TASK TO COMPLETE | Below are some entries. Copy each line in them that holds "OMat".

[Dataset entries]
Mo substituting for W in VWN2 in Pmm2 (1 in 8) was studied in DFT-PBEsol, where its substitution energy E_sub equals -0.35 eV.

Within SevenNet-l3i5+D3(BJ) (machine-learned potential), a C atom occupying a N lattice site (C(N)) (site 5 of 6) in LaBN2 in No. 2 (on 1 of 12 sublattice sites) is found to have a substitution energy E_sub of 4.16 eV.

An In atom occupying a Ga lattice site (In(Ga)) (site 1 of 3) in Ga6P3Sb2As in No. 1 (on 1 of 18 sublattice sites) was studied in DFT-PBE, where its substitution energy E_sub equals 0.40 eV.

A C atom occupying a N lattice site (C(N)) in calcium pernitride in No. 139 (on 1 of 16 sublattice sites) was studied in DFT-PBE, where its substitution energy E_sub equals 0.00 eV.

A Cd atom occupying an In lattice site (Cd(In)) (site 1 of 2) in indium gallium aluminum arsenide In2Ga2AlAs5 in No. 8 (on 1 of 6 sublattice sites) was studied in DFT (LDA) (remark: doubtful: it includes the strain energy of another functional's geometry), where its substitution energy E_sub equals 0.68 eV.

Within SCAN, a Sn atom occupying a Cr lattice site (Sn(Cr)) (site 1 of 2) in GeCr2SiTe6 in No. 146 (on 1 of 6 sublattice sites) (remark: doubtful: it includes the strain energy of another functional's geometry) is found to have a substitution energy E_sub of 0.95 eV.

Br substituting for Se (next to 3 W) in WMo3S6Se2 in P3m1 (1 in 6) was studied in MACE-MPA-0+D3(BJ) (machine-learned potential), where its substitution energy E_sub equals 0.60 eV.

A Mn atom occupying a Co lattice site (Mn(Co)) in fluorite-type cobalt disilicide (on 1 of 8 sublattice sites) was studied in MACE-MPA-0 (machine-learned potential), where its substitution energy E_sub equals 0.93 eV.

Within DFT-PBEsol, a S atom occupying an As lattice site (S(As)) (site 3 of 4) in gallium aluminum arsenide Ga5AlAs6 in No. 146 (on 1 of 12 sublattice sites) (remark: doubtful: it includes the strain energy of another functional's geometry) is found to have a substitution energy E_sub of 0.24 eV.

A Cl atom occupying a Se lattice site (Cl(Se)) (site 2 of 7) in TiPt3SSe7 in No. 6 (on 1 of 14 sublattice sites) was studied in SevenNet-l3i5 (machine-learned potential) (remark: doubtful: it includes the strain energy of another functional's geometry), where its substitution energy E_sub equals 0.26 eV.

Within DFT-r2SCAN, Cr substituting for W in WSiC2 in P63mc (1 in 8) (remark: doubtful) is found to have a substitution energy E_sub of -0.41 eV.

Within DFT-PBEsol, an Al atom occupying a Si lattice site (Al(Si)) (site 4 of 6) in Ge2Si3 in No. 8 (on 1 of 18 sublattice sites) is found to have a substitution energy E_sub of 0.65 eV.

A Cu atom occupying a Ni lattice site (Cu(Ni)) in cobalt nickel boride CoNiB2 in No. 12 (on 1 of 6 sublattice sites) was studied in PET-OMat-S (machine-learned potential), where its substitution energy E_sub equals 1.24 eV.

Within DFT (LDA), a Nb atom occupying a Mo lattice site (Nb(Mo)) in WMoS2Se2 in No. 187 (on 1 of 4 sublattice sites) (remark: doubtful: it includes the strain energy of another functional's geometry) is found to have a substitution energy E_sub of -0.78 eV.

Within MACE-MPA-0 (machine-learned potential), an As atom occupying a S lattice site (As(S)) in BaSeS in No. 9 (on 1 of 8 sublattice sites) is found to have a substitution energy E_sub of 0.79 eV.

Within AM05, a Sb atom occupying a Ge lattice site (Sb(Ge)) in Sn2GeSiO8 in No. 3 (on 1 of 4 sublattice sites) (remark: doubtful: it includes the strain energy of another functional's geometry) is found to have a substitution energy E_sub of 1.99 eV.

Within PET-OMat-S (machine-learned potential), Li substituting for Ba in cubic BaSnO3 in Pm-3m (1 in 8) is found to have a substitution energy E_sub of 4.51 eV.

A Se atom occupying a Cl lattice site (Se(Cl)) in ZrPCl in No. 156 (+2.4% biaxial strain in the (0001) plane, 1/9 doping) was studied in DFT (LDA) (remark: doubtful: it includes the strain energy of another functional's geometry), where its substitution energy E_sub equals 1.69 eV.

Within DFT-PBEsol, a Mg atom occupying a Cd lattice site (Mg(Cd)) in intermetallic AuCdSn2 in No. 164 (on 1 of 9 sublattice sites) is found to have a substitution energy E_sub of -0.57 eV.

Within PET-OMat-S (machine-learned potential), an In atom occupying a Si lattice site (In(Si)) in zincblende SiGe (on 1 of 27 sublattice sites) is found to have a substitution energy E_sub of 0.86 eV.

A C atom occupying a N lattice site (C(N)) (next to 4 Hf and 2 Zr) in hafnium zirconium nitride HfZrN2 in No. 2 (on 1 of 16 sublattice sites) was studied in DFT-PBE, where its substitution energy E_sub equals 1.10 eV.

A Cd atom occupying an Al lattice site (Cd(Al)) in silver aluminum disulfide in No. 156 (on 1 of 9 sublattice sites) was studied in DFT-PBEsol, where its substitution energy E_sub equals 2.55 eV.

A Zn atom occupying a Si lattice site (Zn(Si)) (site 1 of 4) in titanium iridium silicide Ti3IrSi4 in No. 6 (on 1 of 16 sublattice sites) was studied in DFT-r2SCAN (remark: doubtful: it includes the strain energy of another functional's geometry), where its substitution energy E_sub equals 0.58 eV.

Within r²SCAN+D3(BJ), an In atom occupying a Sn lattice site (In(Sn)) in α-tin(II) oxide (on 1 of 16 sublattice sites) is found to have a substitution energy E_sub of 0.10 eV.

SOLUTION FOR THIS EXERCISE |
A Cu atom occupying a Ni lattice site (Cu(Ni)) in cobalt nickel boride CoNiB2 in No. 12 (on 1 of 6 sublattice sites) was studied in PET-OMat-S (machine-learned potential), where its substitution energy E_sub equals 1.24 eV.
Within PET-OMat-S (machine-learned potential), Li substituting for Ba in cubic BaSnO3 in Pm-3m (1 in 8) is found to have a substitution energy E_sub of 4.51 eV.
Within PET-OMat-S (machine-learned potential), an In atom occupying a Si lattice site (In(Si)) in zincblende SiGe (on 1 of 27 sublattice sites) is found to have a substitution energy E_sub of 0.86 eV.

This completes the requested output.